* [DIRECTIONS]:
From the entries below, return exactly the lines beginning at the one that contains "[ML-r²SCAN+rVV10 with HSE06 band edges] CsCl-type" and ending at the one that contains "[ML-DFT-HSE06] Mg2Zn3TeS4 in", both of them included, and only those lines.

* [Collected data]:
Properties predicted by machine learning for materials that may not exist (not first-principles results)

Q: What does ML-r²SCAN+U shifted to the HSE06 gap give for K3MoF8 (space group Cmc21)?
A: The refractive index along the c axis at 589 nm is 1.56.

Q: What does ML-DFT (r2SCAN) give for MgCuZr4 (space group P4/mmm, tetragonal)?
A: The daylight transmission at 10 nm thickness is 19.4 %.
Properties predicted by machine learning for possibly hypothetical materials:

| compound | space group | system | theory | remark | result |
|---|---|---|---|---|---|
| Nb5Au3 | I4/mcm | (101) surface | ML-DFT-r2SCAN | - | surface energy 2.0 J/m2 |
| Rh(100)/monolayer ZrS2 junction | - | - | ML-r²SCAN+rVV10 with HSE06 band edges | this method failed a lab check | electron barrier 0.7 eV |
| K2Ba6Nb2Al2O15 | Cmcm | neutral missing O atom (V_O), in the oxygen-rich limit | ML-DFT-r2SCAN | - | formation energy 5.9 eV |
| TmIn3(100) [Pm-3m]/La2Sn2O7(100) [Fd-3m] interface | - | - | ML-r²SCAN+rVV10 with HSE06 band edges | this method failed a lab check; 4f levels left out | electron barrier 0.4 eV |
# Learned estimates of DFT results for real and hypothetical materials (not first-principles results)

[ML-DFT-r2SCAN] Ag₄CuF₆ in P4/mnc, #128: shear modulus = 12.7 GPa
[ML-r²SCAN with hybrid band edges] a-Be₂In₂O₅/InGaSb₂ interface (remark: a learned potential made the glass; this method failed a lab check): electron barrier = 0.85 eV
[ML-r²SCAN+rVV10 with HSE06 band edges] α-Ga(100) on top of rutile CoF₂(110) (remark: this method failed a lab check): electron barrier = 2.33 eV
[ML-DFT-r2SCAN] DyRhPt₅ in P4/mmm, #123: resistivity at 300 K = 19.3 μΩ cm
[ML-RPBE] Pb₃GaO₅(101) surface in P4/ncc, #130: adsorption energy of H by RPBE = -0.28 eV
[ML-r²SCAN+rVV10 with HSE06 band edges] CsCl-type PrCd(100) on top of HfO₂(011) [Pbca] (remark: this method failed a lab check; 4f levels left out): electron barrier = 0.98 eV
[ML-r²SCAN+U] CoGaO₃ in R3̄, #148 (remark: without LO-TO splitting): highest zone-center phonon = 702 cm-1
[ML-r²SCAN+rVV10 with HSE06 band edges] I4/mcm TlSe(211) on Pbca HfO2(011), fit 2: valence offset (film less substrate) = 2.80 eV
[ML-DFT-HSE06] Mg2Zn3TeS4 in P21, Mg on S's site (remark: further charges may be stable): transition level above valence band (0/-1) = 2.70 eV
[ML-DFT-HSE06] Sr₄HfN₄(100) surface in P1̄, #2, from the bulk band edges: ionization potential = 2.27 eV
[ML-DFT-PBEsol] Ta₆V₃P₂C₇ in P6̄m2, #187: resistivity at 300 K = 50 μΩ cm
[ML-r²SCAN with hybrid band edges] a-Zr₀.₇Hf₀.₃O₁.₂₂N₀.₅₂/InP interface (remark: a learned potential made the glass; this method failed a lab check): electron barrier = 1.58 eV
Ba6Mg3Ag3Sn4Bi in Cm by ML-r2SCAN → DOS at E_F 0.15 per eV per atom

Properties predicted by machine learning for known or invented materials.

At the ML-DFT (r2SCAN) level, LaY3Si8 [Cmmm] shows a universal anisotropy of 0.8.
At the ML-r2SCAN+rVV10 level, Th4MgTe7Se2 [P-3m1] shows a universal anisotropy of 1.1.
InAlAs2(001) with a Ca5Ag3 overlayer was studied in ML-r2SCAN, where its interface energy E_int equals -1.48 J/m2.

The La–Pd exchange defect in LaPd5 (P6/mmm) (charge: 0) was studied in ML-r2SCAN, where its energy required to interchange two atoms on nearby lattice sites equals 2.87 eV.

SrCa2Ga2 (Cmmm) was studied in ML-PBEsol, where its intrinsic resistivity at 300 K equals 36.7 micro-ohm cm.

Within ML-r2SCAN, non-crystalline ZnGeWOx (Zn:Ge:W = 66:21:13) (remark: a learned potential made the glass) is found to have a static relative permittivity of 12.1.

* [ANSWER FOR THIS EXERCISE]:
[ML-r²SCAN+rVV10 with HSE06 band edges] CsCl-type PrCd(100) on top of HfO₂(011) [Pbca] (remark: this method failed a lab check; 4f levels left out): electron barrier = 0.98 eV
[ML-r²SCAN+U] CoGaO₃ in R3̄, #148 (remark: without LO-TO splitting): highest zone-center phonon = 702 cm-1
[ML-r²SCAN+rVV10 with HSE06 band edges] I4/mcm TlSe(211) on Pbca HfO2(011), fit 2: valence offset (film less substrate) = 2.80 eV
[ML-DFT-HSE06] Mg2Zn3TeS4 in P21, Mg on S's site (remark: further charges may be stable): transition level above valence band (0/-1) = 2.70 eV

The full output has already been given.